**DIRECTIONS**.
From the data that follows, copy every line holding the string "structures".

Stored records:

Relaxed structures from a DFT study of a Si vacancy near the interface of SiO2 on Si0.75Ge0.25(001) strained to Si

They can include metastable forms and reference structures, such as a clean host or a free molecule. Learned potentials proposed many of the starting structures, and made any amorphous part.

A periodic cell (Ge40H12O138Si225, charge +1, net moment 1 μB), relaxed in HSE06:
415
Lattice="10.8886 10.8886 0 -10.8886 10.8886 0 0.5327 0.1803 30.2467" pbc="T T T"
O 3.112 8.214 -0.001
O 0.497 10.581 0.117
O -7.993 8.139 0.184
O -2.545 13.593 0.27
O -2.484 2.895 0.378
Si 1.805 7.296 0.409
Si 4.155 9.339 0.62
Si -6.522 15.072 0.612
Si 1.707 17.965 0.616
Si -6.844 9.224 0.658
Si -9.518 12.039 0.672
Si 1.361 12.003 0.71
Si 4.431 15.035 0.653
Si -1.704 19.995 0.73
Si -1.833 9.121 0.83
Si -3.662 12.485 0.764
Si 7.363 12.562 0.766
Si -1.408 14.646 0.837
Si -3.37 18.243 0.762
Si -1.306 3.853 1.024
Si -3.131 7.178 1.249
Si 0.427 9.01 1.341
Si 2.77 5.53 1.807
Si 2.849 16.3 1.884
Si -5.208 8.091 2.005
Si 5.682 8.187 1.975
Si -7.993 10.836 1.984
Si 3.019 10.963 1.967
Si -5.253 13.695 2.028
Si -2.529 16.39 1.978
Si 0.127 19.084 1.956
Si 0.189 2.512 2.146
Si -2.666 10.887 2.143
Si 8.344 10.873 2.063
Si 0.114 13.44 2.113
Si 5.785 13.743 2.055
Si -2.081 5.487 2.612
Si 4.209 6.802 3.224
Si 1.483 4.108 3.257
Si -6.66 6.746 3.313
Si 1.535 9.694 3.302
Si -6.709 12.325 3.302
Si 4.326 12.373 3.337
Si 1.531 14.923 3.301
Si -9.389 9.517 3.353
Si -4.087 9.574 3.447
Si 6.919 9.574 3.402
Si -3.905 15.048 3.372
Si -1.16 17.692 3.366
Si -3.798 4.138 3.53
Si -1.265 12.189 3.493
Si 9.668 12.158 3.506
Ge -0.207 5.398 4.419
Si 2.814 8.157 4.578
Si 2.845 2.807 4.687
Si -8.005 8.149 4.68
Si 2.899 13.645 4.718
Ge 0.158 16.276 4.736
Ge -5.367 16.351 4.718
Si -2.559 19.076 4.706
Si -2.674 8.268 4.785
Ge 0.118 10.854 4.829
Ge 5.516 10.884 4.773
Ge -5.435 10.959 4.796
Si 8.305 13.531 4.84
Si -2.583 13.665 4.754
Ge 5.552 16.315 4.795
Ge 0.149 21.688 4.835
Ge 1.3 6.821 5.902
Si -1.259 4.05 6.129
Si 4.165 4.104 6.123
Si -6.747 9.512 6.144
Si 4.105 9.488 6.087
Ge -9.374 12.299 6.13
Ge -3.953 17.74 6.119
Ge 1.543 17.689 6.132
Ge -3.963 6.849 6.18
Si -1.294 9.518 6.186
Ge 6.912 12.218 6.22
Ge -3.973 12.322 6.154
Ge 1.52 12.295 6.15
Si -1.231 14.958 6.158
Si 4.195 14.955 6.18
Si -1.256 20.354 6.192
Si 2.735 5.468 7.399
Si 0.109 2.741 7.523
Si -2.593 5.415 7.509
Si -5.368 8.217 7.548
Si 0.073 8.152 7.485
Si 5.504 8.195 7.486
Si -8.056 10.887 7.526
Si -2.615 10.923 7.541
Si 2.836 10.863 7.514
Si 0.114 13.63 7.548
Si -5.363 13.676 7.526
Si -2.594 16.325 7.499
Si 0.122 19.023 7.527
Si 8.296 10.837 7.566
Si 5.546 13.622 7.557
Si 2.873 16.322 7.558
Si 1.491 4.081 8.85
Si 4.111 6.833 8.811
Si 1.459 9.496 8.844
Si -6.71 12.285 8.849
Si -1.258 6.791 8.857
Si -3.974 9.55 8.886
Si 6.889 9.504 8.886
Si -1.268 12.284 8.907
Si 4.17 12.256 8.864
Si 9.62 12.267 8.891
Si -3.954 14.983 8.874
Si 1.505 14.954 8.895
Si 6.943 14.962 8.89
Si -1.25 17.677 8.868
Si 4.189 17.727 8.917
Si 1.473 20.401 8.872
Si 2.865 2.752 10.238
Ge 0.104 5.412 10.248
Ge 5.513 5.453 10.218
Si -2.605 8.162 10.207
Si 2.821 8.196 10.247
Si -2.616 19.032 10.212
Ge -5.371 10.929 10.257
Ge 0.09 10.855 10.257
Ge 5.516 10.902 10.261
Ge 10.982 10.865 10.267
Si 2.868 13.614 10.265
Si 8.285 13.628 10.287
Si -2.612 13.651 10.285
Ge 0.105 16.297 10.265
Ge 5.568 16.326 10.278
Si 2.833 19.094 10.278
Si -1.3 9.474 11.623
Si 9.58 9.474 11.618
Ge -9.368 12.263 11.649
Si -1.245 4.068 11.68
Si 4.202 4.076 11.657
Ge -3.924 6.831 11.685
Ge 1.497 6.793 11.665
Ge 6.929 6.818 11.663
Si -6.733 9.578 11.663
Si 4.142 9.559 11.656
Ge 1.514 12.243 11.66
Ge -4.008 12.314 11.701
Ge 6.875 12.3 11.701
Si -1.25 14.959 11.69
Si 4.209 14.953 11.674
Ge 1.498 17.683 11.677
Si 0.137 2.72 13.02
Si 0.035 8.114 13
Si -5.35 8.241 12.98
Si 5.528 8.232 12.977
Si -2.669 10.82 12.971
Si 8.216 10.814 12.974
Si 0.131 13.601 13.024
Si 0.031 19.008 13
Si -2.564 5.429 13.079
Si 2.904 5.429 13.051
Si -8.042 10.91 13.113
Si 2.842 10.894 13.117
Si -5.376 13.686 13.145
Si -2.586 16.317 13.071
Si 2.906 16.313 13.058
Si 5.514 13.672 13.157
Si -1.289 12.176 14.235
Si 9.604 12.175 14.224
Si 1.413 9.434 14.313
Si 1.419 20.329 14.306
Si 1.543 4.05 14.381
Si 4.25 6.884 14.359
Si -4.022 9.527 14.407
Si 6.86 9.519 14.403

**EXERCISE ANSWER**.
Relaxed structures from a DFT study of a Si vacancy near the interface of SiO2 on Si0.75Ge0.25(001) strained to Si
They can include metastable forms and reference structures, such as a clean host or a free molecule. Learned potentials proposed many of the starting structures, and made any amorphous part.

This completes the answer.